▸ Problem details
Which lines of the data below hold "Debye"? Copy each of them.

------ Given information

{"compound": "cobalt mononitride", "space_group": "F-43m", "system": "-3% uniaxial strain along [110]", "method": "rSCAN", "density of states within about 0.2 eV of the Fermi level [states/eV per atom]": 0.685, "mean Fermi velocity [10⁵ m/s]": 5.169}
{"compound": "GaTa4Si", "space_group": "I422", "method": "vdW-DF-cx", "density of states within about 0.2 eV of the Fermi level [states/eV per atom]": 0.554}
{"compound": "blue gold (In2Au)", "system": "+1.6% uniaxial strain along [111], other dimensions held", "method": "r2SCAN", "density of states within about 0.2 eV of the Fermi level [states/eV per atom]": 0.338, "mean Fermi velocity [10⁵ m/s]": 11.93, "energy relative to the unstrained cell [meV/atom]": 1.272, "uniaxial stress, positive in tension [GPa]": 1.289}
{"compound": "NiSrBr6", "space_group": "R-3m", "method": "r2SCAN", "density of states within about 0.2 eV of the Fermi level [states/eV per atom]": 0.204}
{"compound": "AlZnMgCa", "space_group": "F-43m", "method": "LDA", "density of states within about 0.2 eV of the Fermi level [states/eV per atom]": 0.300, "mean Fermi velocity [10⁵ m/s]": 9.173, "shear modulus (Hill average) [GPa]": 32.73, "Young's modulus (Hill average) [GPa]": 80.80, "elastic constant C11 [GPa]": 72.38, "elastic constant C12 [GPa]": 39.89}
{"compound": "Ti4AuAg", "space_group": "Cmmm", "method": "PBEsol", "density of states within about 0.2 eV of the Fermi level [states/eV per atom]": 0.639, "shear modulus (Hill average) [GPa]": 50.33, "Young's modulus (Hill average) [GPa]": 134.6, "Poisson's ratio (Hill average)": 0.338, "longitudinal speed of sound in a polycrystal [km/s]": 4.973, "transverse speed of sound in a polycrystal [km/s]": 2.463}
{"compound": "InGeSb", "space_group": "P6_3mc", "system": "on the lattice of InSnSb", "method": "r2SCAN", "density of states within about 0.2 eV of the Fermi level [states/eV per atom]": 0.340}
{"compound": "PbGe7", "space_group": "R3", "method": "vdW-DF3-opt1", "density of states within about 0.2 eV of the Fermi level [states/eV per atom]": 0.286}
{"compound": "CdAlB4", "space_group": "P6/mmm", "method": "TM", "density of states within about 0.2 eV of the Fermi level [states/eV per atom]": 0.145}
{"compound": "titanium mononitride", "system": "+1.2% shear strain between [001] and [110]", "method": "r2SCAN", "density of states within about 0.2 eV of the Fermi level [states/eV per atom]": 0.406, "mean Fermi velocity [10⁵ m/s]": 7.279, "Drude plasma energy (mean over directions) [eV]": 7.851, "resistivity times mean free path, ρλ (mean over directions) [10⁻¹⁶ Ω m²]": 6.012, "energy relative to the unstrained cell [meV/atom]": 0.793, "shear stress [GPa]": 2.182, "experimental value": "unstrained TiN (Fm-3m): plasma energy 7 eV"}
{"compound": "Hf2CS MAX phase", "method": "SOGGA", "density of states within about 0.2 eV of the Fermi level [states/eV per atom]": 0.174}
{"compound": "Sr3ZnO", "space_group": "Pm-3m", "system": "on the lattice of Ca3ZnO", "method": "LDA", "density of states within about 0.2 eV of the Fermi level [states/eV per atom]": 0.794}
{"compound": "SbGaSe2Te", "space_group": "Cm", "method": "rVV10", "density of states within about 0.2 eV of the Fermi level [states/eV per atom]": 0.121}
{"compound": "PdOsP", "space_group": "F-43m", "method": "r2SCAN", "density of states within about 0.2 eV of the Fermi level [states/eV per atom]": 0.356, "mean Fermi velocity [10⁵ m/s]": 8.504}
{"compound": "AlPd5", "space_group": "C2/m", "system": "on the lattice of Pd5Sn", "method": "optB86b-vdW", "density of states within about 0.2 eV of the Fermi level [states/eV per atom]": 0.894}
{"compound": "LaYPt2", "space_group": "Amm2", "system": "+0.8% biaxial strain in the (001) plane", "method": "HSE06", "density of states within about 0.2 eV of the Fermi level [states/eV per atom]": 0.550, "mean Fermi velocity [10⁵ m/s]": 5.486, "energy relative to the unstrained cell [meV/atom]": 1.178, "mean in-plane stress, positive in tension [GPa]": 1.026}
{"compound": "RuVGe", "space_group": "P-6m2", "system": "on the lattice of NbRuGe", "method": "PBEsol+SOC", "density of states within about 0.2 eV of the Fermi level [states/eV per atom]": 0.810, "mean Fermi velocity [10⁵ m/s]": 3.629}
{"compound": "ScNi2", "space_group": "Fd-3m", "method": "r2SCAN+rVV10", "density of states within about 0.2 eV of the Fermi level [states/eV per atom]": 0.681}
{"compound": "TiMoS3Se", "space_group": "Cm", "system": "on the lattice of TiZrS3Se", "method": "optB86b-vdW", "density of states within about 0.2 eV of the Fermi level [states/eV per atom]": 0.622, "spin polarisation near the Fermi level [%]": 33.16, "largest spin moment on one atom [μB]": 1.352}
{"compound": "nickel diselenide", "space_group": "P-3m1", "system": "+2.4% biaxial strain in the (0001) plane", "method": "LDA", "density of states within about 0.2 eV of the Fermi level [states/eV per atom]": 0.484, "mean Fermi velocity [10⁵ m/s]": 5.033}
{"compound": "SnZnHf4N2", "space_group": "P-6m2", "method": "HSE06", "density of states within about 0.2 eV of the Fermi level [states/eV per atom]": 0.270}
{"compound": "In2GaZnAu4Ca2", "space_group": "C222", "method": "HSE06", "density of states within about 0.2 eV of the Fermi level [states/eV per atom]": 0.393}
{"compound": "VPtGa", "space_group": "P63/mmc", "method": "r2SCAN+rVV10", "remark": "not the ground state; doubtful", "density of states within about 0.2 eV of the Fermi level [states/eV per atom]": 0.992}
{"compound": "ruthenium monosilicide", "space_group": "Cmcm", "system": "on the lattice of PtSi", "method": "LAK", "density of states within about 0.2 eV of the Fermi level [states/eV per atom]": 0.763, "mean Fermi velocity [10⁵ m/s]": 4.387}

Calculated properties

Within HSE06 ΔSCF on r2SCAN+rVV10 geometries, a C atom (in a molecule with no bond to the surface; bonded to H, 2 C and Ru; C-C 1.42 Å, C-Ru 2.22 Å; one of 6 alike) of intact adsorbed (benzene)(1,3-cyclohexadiene)ruthenium on amorphous SiO2 with a surface OH density of 4.1 nm⁻² (adsorbate coverage of 0.69 per nm²) (remark: not checked against measurements; one small patch, and a learned potential made the glass; the surface is metastable, as it has a lower form) is found to have a core-level C 1s binding-energy shift (relative to C bonded to H, 2 C and Ru in gaseous Ru(C6H6)(chd), 1.42, 1.42 and 2.21 Å from its heavy neighbours) of -0.10 eV. polar orthorhombic (Pca21) ZrO2 with La on 6.25% of the cation sites and compensating vacancies on 1.56% of the O sites ((001) film at -1% biaxial strain, one quasi-random Zr30La2O63 cell) was studied in r2SCAN+rVV10, where its effective coordination number of La equals 6.5, its mean bond length of La equals 2.389 Å, its effective coordination number of Zr equals 6.6, its mean bond length of Zr equals 2.137 Å, its effective coordination number of O equals 3.3 and its mean bond length of O equals 2.142 Å. The ligand transfer O* + SF4 → O-SF3* + F*, which hands F to a top Co atom (originally bonded to 5 O) on bare (100) facet of CoO (simulation cell with a 1.42 nm² cross-section parallel to the surface) was studied in r2SCAN+rVV10, where its length of the new F-Co bond in the product equals 1.83 Å and its length of the new S-O bond in the product equals 1.52 Å. Within LAK on r2SCAN geometries, a Zn atom (bonded to 4 O and 1 H; to 4 O without the defect; 2.23 Å from the defect) at interstitial H (charge -1; as H on metal; nearest metals Zn at 1.6 Å, Zn at 1.7 Å, Zn at 2.2 Å, Zn at 2.8 Å and Zn at 3.2 Å) in amorphous Ga-Zn-O with Ga:Zn = 1:5 (remark: such values missed their lab check; a learned potential made the glass; usually not the lowest form at this charge; includes a lasting rearrangement of the glass) is found to have a quadrupole coupling C_Q of ⁶⁷Zn of -25.4 MHz. A Ge-for-Si substitution neighboring a N-site vacancy in beta-trisilicon tetranitride (charge 0, spin 1/2, on the N site with 3 Si at a mean 1.73 Å, about Cs symmetry, nucleus: N with 3 Si at 1.74 to 1.75 Å, 1.74 Å from the atom with the most spin) was studied in DD-PBE0 on HSE06 geometries, where its isotropic ¹⁴N hyperfine coupling a equals 13.0 MHz, its axial ¹⁴N hyperfine coupling b (A∥ = a + 2b) equals 1.18 MHz, its quadrupole coupling eQVzz/h of ¹⁴N equals -2.37 MHz and its net spin on the atom (in its Voronoi cell) equals 0.024 electrons. Tetrakis(dimethylamido)molybdenum adsorbed on bare cobalt(0001) (cell footprint 0.84 nm²) was studied in RPBE//r2SCAN+rVV10 (remark: not checked against measurements; crowded by its periodic images), where its molecular adsorption energy (negative if bound) equals 0.77 eV. The reaction C6H15OSi* + H* → C6H16OSi at a full inhibitor layer of butyl(dimethylamino)dimethylsilane (bound by SiMe2(nBu)(NMe2) + H* → SiC6H15* + C2H7N; 2.5 per nm²) on OH-terminated amorphous HfO2 (6.7 OH nm⁻²) (cell footprint 1.19 nm²) was studied in r2SCAN+rVV10 (remark: this method missed its lab check on layers' densities and losses; one patch of a glass that a learned potential made), where its reaction energy (to the adsorbed products) equals 0.27 eV. a pair of neutral He and Sb atoms in vacuum (lowest-energy spin-unrestricted solution found) was studied in scalar-relativistic Hartree-Fock (remark: unlike r2SCAN's), where its net number of unpaired spins (1.8 Å apart) equals 3. the reaction cyclo[CCHCHCHCHCH]* → CHCHCHCHCHC* on Al-terminated γ-TiAl(110) was studied in RPBE//rev-vdW-DF2 (remark: not checked against measurements), where its reaction energy (each species adsorbed separately) equals 0.43 eV. Within DFT-PBEsol, Pd on Si's site paired with one Si vacancy in Pd2Si (P-62m) (remark: the same calculation in r2SCAN missed its lab check on diffusion in compounds; the crystal distorts easily, so it may depend on the cell) is found to have an effective formation energy (stoichiometric crystal at 300 °C) of 3.39 eV. an individual Ta adatom on the Ru(0001) slab with all fcc sites occupied by H atoms was studied in rev-vdW-DF2 (remark: the same calculation in r2SCAN+rVV10 missed its lab check on barriers; the adatom is metastable, as it's lower once it enters or rearranges the surface; it may sink or react before it hops), where its hopping diffusion barrier in the easiest direction equals 0.748 eV. Within DFT-HSE06, V_O near the a-HfO2/a-In2O3 interface (2.0 Å into the amorphous HfO2 from interface 1, total charge +2, reaction: H in the O vacancy + H on a nearby anion → the vacancy + H2) (remark: one path at one site in one model; the H2 is bound to the site; the end is hardly a minimum; not checked against measurements) is found to have a reverse barrier of 0.01 eV and a reaction energy (final less initial state) of 1.02 eV.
Computed values

M'-lutetium tantalate
functional: r2SCAN meta-GGA
shear modulus (Hill average): 75.84 GPa
Young's modulus (Hill average): 194.5 GPa
Poisson's ratio (Hill average): 0.282
longitudinal speed of sound in a polycrystal: 5.072 km/s
transverse speed of sound in a polycrystal: 2.793 km/s
elastic Debye temperature: 405.3 K

tetragonal SrAcO2I (I4mm)
functional: DFT (PBEsol)
shear modulus (Hill average): 17.20 GPa
Young's modulus (Hill average): 44.42 GPa
elastic constant C11: 92.08 GPa
elastic constant C12: 27.49 GPa
elastic constant C13: 17.07 GPa
elastic constant C33: 40.49 GPa

monoclinic BaAgBiSe3 (P21/m)
functional: DFT (PBEsol)
shear modulus (Hill average): 21.29 GPa
Young's modulus (Hill average): 54.32 GPa
Poisson's ratio (Hill average): 0.276
longitudinal speed of sound in a polycrystal: 3.175 km/s
transverse speed of sound in a polycrystal: 1.767 km/s

trigonal Ba5TaNb3O15 (P3m1)
functional: MACE-MPA-0 (machine-learned potential)
shear modulus (Hill average): 52.09 GPa
Young's modulus (Hill average): 134.8 GPa
highest zone-centre vibration of the computed cell: 809.4 cm⁻¹
energy of mixing from Ba5Ta4O15 and Ba5Nb4O15 in the P-3m1 structure: -3.363 meV/atom
Poisson's ratio (Hill average): 0.294
longitudinal speed of sound in a polycrystal: 5.287 km/s

trigonal Al3B3N3Sb2P (P31m)
functional: MACE-MPA-0 (machine-learned potential)
shear modulus (Hill average): 44.54 GPa
Young's modulus (Hill average): 115.1 GPa
highest zone-centre vibration of the computed cell: 696.7 cm⁻¹
energy of mixing from AlBNP and AlBNSb in the P3m1 structure: 6.964 meV/atom
Poisson's ratio (Hill average): 0.292
longitudinal speed of sound in a polycrystal: 5.933 km/s

tetragonal Ti5Co4Al (P4/mmm)
functional: EAM (force field)
remark: doubtful: it relaxed to a cell whose proportions differ from the given one's by over 8%
shear modulus (Hill average): 38.86 GPa
Young's modulus (Hill average): 105.1 GPa
elastic constant C11: 165.0 GPa
elastic constant C12: 75.41 GPa
elastic constant C13: 113.3 GPa
elastic constant C33: 136.6 GPa

monoclinic Cu2HgGeS3Te (Cm)
functional: DFT (PBEsol)
shear modulus (Hill average): 25.58 GPa
Young's modulus (Hill average): 68.45 GPa
Poisson's ratio (Hill average): 0.338
longitudinal speed of sound in a polycrystal: 4.152 km/s
transverse speed of sound in a polycrystal: 2.055 km/s
elastic Debye temperature: 247.4 K

rhombohedral IrPt3Sb8 (R-3)
functional: DFT (PBEsol)
shear modulus (Hill average): 51.87 GPa
Young's modulus (Hill average): 136.7 GPa
elastic constant C11: 192.0 GPa
elastic constant C12: 86.66 GPa
elastic constant C13: 98.48 GPa
elastic constant C33: 173.7 GPa

triclinic VSeSN3Cl2 (P-1)
functional: PET-OMat-S+D3(BJ) (machine-learned potential)
shear modulus (Hill average): 10.93 GPa
Young's modulus (Hill average): 27.11 GPa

------------

▸ Answer space
elastic Debye temperature: 405.3 K
elastic Debye temperature: 247.4 K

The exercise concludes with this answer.